▶ **Task**
Copy out the entries below exactly as they stand, but only from the line containing "Si 0.337 2.14 10.151" through the line containing "O 5.696 10.044 12.318".
──────── Data for the task ────────
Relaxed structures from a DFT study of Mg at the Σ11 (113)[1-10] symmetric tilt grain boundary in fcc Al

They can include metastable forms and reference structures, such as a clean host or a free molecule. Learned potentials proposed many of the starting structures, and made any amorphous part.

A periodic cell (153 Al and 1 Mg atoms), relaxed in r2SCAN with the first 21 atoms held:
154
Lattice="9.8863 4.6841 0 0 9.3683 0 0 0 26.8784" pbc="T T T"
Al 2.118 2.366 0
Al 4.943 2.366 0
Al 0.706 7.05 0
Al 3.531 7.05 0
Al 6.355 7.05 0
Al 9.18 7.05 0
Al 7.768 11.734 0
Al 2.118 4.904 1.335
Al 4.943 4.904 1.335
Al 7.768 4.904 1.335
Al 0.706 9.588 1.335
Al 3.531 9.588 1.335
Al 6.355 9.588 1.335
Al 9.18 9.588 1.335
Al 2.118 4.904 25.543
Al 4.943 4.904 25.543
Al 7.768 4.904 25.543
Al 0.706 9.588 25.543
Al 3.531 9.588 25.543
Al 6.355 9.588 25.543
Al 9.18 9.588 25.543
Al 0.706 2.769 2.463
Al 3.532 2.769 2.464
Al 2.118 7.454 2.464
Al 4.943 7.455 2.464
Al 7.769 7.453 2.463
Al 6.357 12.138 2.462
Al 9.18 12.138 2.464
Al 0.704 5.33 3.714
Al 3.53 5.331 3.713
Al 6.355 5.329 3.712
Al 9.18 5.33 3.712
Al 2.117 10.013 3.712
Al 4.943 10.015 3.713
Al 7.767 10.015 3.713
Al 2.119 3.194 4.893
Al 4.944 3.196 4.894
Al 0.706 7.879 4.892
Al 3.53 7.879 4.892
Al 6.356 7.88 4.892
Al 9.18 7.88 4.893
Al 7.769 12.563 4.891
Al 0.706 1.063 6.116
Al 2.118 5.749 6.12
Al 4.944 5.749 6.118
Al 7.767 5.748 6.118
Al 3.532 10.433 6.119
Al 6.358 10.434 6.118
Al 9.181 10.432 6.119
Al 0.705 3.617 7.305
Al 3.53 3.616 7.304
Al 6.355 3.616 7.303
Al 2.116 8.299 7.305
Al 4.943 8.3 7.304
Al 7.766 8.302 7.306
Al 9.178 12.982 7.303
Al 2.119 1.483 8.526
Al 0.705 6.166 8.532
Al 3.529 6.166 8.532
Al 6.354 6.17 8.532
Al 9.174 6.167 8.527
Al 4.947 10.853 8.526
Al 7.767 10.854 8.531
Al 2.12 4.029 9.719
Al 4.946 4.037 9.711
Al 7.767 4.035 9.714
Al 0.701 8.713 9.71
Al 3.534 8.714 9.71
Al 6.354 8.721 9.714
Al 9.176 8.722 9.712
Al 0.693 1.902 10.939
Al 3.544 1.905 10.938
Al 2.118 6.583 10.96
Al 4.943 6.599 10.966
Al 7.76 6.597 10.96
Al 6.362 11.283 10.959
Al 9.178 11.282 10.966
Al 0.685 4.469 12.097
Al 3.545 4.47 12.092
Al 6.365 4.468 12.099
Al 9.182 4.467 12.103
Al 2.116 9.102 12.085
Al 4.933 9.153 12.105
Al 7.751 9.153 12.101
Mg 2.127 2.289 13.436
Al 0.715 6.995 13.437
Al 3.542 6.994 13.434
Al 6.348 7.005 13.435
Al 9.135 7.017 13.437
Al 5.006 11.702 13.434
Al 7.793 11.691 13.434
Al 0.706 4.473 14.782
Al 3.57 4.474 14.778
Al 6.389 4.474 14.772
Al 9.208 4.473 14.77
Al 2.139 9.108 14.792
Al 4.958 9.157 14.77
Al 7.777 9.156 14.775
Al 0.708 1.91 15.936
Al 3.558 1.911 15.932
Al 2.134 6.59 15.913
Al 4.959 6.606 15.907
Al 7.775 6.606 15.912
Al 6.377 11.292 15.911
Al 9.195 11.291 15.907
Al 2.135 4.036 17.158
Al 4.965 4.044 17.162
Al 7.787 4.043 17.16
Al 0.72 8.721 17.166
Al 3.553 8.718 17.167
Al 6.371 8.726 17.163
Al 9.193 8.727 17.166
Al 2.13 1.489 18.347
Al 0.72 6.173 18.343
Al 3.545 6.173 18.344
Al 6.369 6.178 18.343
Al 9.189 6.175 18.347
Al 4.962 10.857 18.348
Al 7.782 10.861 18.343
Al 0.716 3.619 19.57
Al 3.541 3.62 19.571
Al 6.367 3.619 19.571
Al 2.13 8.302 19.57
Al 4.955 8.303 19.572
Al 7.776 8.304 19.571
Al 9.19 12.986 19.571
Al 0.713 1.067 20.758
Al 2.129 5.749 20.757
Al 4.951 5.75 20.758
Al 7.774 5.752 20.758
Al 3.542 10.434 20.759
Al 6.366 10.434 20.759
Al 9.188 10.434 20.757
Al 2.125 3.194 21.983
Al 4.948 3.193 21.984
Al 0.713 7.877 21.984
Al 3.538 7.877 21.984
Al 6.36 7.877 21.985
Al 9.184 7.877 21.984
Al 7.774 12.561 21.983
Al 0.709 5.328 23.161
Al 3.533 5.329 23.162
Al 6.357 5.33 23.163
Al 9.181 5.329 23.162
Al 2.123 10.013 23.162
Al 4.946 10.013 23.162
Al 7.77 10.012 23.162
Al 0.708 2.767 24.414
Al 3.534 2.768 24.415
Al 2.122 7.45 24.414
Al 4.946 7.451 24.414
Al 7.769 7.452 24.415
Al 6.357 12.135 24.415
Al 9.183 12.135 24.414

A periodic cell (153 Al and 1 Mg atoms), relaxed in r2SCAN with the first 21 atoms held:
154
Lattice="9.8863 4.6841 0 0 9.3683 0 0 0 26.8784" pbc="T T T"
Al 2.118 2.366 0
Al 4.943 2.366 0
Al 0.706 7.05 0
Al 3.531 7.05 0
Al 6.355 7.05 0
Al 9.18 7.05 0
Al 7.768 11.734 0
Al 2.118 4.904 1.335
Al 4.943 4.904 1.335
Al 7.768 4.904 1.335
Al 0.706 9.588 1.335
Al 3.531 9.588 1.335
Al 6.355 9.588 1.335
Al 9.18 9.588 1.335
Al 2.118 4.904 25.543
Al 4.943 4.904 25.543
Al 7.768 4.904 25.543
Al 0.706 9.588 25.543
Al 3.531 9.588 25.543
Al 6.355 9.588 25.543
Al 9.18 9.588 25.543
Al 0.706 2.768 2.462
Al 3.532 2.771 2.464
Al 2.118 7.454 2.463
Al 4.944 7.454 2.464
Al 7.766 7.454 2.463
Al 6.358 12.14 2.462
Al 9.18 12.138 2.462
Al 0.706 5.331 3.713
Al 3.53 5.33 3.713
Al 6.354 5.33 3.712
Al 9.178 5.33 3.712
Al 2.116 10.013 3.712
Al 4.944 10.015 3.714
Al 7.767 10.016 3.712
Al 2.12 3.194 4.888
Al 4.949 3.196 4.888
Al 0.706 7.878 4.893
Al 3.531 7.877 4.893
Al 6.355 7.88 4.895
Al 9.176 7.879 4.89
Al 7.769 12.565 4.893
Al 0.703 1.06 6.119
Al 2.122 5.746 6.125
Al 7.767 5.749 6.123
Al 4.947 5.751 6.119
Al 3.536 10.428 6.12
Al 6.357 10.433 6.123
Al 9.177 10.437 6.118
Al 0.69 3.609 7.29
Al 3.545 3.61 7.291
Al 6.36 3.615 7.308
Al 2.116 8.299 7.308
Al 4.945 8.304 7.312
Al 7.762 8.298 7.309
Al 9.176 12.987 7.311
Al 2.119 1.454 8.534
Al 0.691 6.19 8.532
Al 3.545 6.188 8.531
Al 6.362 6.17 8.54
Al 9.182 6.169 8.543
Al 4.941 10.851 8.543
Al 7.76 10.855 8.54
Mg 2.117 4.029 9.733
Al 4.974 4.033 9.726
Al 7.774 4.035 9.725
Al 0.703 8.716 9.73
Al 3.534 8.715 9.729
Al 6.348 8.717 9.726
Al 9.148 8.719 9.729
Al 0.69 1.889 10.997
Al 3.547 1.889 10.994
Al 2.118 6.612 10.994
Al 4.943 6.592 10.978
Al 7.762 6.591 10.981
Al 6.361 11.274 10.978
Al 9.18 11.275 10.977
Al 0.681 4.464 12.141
────────
──────── Data for the task ────────
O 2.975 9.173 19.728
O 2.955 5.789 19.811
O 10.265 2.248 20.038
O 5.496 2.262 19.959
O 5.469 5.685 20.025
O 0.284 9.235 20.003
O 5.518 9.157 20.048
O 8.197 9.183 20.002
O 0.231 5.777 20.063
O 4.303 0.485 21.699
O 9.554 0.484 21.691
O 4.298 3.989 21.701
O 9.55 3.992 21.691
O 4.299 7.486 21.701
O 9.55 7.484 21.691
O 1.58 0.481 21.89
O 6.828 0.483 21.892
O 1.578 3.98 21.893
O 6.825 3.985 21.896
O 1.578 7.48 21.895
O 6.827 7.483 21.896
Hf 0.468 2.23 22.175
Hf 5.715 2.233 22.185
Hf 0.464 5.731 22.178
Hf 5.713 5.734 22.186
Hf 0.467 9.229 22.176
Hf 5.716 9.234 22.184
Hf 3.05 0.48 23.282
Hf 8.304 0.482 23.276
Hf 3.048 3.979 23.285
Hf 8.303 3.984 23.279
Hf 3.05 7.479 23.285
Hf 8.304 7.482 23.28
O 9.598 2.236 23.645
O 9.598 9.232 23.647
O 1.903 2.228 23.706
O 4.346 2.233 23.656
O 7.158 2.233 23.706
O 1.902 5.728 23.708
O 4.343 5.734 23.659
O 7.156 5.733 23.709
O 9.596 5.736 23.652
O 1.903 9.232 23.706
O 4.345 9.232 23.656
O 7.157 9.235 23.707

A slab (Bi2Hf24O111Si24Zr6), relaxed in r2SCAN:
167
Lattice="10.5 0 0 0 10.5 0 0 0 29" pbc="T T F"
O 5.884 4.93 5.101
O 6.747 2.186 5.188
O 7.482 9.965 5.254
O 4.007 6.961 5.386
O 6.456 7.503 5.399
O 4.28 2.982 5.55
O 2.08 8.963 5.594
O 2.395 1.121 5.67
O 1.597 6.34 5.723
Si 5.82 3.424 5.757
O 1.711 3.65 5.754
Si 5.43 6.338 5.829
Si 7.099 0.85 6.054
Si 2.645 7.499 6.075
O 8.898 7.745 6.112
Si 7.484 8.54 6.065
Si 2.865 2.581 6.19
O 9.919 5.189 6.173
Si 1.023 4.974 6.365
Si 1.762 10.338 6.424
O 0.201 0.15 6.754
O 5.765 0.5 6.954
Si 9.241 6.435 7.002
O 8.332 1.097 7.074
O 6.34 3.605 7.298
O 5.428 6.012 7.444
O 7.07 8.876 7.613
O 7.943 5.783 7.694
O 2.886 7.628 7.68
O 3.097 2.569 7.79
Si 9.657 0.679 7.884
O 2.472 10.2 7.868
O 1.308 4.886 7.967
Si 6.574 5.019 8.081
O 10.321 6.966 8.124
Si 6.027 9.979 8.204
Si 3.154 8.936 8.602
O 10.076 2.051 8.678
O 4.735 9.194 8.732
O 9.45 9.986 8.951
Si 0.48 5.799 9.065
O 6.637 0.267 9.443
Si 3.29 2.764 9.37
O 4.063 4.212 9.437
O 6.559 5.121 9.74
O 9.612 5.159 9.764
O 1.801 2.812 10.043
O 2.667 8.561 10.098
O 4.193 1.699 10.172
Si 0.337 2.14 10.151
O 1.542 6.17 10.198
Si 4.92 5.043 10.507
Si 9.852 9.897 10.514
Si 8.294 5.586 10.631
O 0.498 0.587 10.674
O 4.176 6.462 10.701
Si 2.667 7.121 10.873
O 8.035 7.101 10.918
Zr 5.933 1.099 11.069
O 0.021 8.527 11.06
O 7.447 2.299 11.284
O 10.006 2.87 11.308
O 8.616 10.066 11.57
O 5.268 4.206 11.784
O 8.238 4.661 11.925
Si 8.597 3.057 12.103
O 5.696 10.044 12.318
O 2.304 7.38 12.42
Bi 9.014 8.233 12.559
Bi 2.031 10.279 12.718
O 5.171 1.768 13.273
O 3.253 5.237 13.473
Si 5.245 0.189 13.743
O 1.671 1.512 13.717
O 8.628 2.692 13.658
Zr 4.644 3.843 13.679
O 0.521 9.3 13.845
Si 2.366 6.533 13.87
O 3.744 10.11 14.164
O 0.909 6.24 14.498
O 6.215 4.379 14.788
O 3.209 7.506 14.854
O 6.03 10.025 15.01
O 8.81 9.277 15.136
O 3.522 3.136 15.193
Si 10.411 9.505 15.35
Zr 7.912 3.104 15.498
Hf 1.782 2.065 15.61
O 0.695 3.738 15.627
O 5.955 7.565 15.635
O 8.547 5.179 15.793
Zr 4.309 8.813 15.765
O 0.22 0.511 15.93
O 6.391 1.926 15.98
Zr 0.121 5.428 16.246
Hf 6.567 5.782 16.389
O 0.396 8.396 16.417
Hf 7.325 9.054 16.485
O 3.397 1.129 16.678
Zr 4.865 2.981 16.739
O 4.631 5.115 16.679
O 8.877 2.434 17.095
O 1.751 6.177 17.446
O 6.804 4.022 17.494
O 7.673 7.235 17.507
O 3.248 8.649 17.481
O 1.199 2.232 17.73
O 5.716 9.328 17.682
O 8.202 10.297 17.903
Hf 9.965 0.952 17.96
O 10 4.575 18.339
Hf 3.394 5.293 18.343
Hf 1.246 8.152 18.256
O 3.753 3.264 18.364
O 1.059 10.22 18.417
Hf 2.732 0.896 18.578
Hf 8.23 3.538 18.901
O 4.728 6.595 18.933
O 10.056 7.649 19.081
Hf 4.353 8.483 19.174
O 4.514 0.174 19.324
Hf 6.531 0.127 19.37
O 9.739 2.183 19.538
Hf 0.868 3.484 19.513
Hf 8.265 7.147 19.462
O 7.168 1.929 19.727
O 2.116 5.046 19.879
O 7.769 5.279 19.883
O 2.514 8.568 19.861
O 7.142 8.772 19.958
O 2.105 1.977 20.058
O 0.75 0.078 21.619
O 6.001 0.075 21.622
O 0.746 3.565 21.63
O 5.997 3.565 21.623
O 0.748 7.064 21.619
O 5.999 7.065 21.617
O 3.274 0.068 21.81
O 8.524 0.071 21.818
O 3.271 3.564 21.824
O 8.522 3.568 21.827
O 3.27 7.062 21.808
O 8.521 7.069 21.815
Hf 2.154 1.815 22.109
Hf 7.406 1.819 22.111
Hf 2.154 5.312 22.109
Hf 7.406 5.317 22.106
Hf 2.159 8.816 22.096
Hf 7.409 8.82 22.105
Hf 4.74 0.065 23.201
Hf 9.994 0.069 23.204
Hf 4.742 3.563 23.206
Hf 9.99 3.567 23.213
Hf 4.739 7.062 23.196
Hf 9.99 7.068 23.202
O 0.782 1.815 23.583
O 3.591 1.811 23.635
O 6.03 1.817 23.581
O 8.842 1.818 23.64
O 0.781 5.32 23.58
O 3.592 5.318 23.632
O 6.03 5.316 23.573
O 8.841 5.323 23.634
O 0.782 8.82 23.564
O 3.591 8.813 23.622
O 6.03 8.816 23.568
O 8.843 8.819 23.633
────────
▶ **Exercise response**
Si 0.337 2.14 10.151
O 1.542 6.17 10.198
Si 4.92 5.043 10.507
Si 9.852 9.897 10.514
Si 8.294 5.586 10.631
O 0.498 0.587 10.674
O 4.176 6.462 10.701
Si 2.667 7.121 10.873
O 8.035 7.101 10.918
Zr 5.933 1.099 11.069
O 0.021 8.527 11.06
O 7.447 2.299 11.284
O 10.006 2.87 11.308
O 8.616 10.066 11.57
O 5.268 4.206 11.784
O 8.238 4.661 11.925
Si 8.597 3.057 12.103
O 5.696 10.044 12.318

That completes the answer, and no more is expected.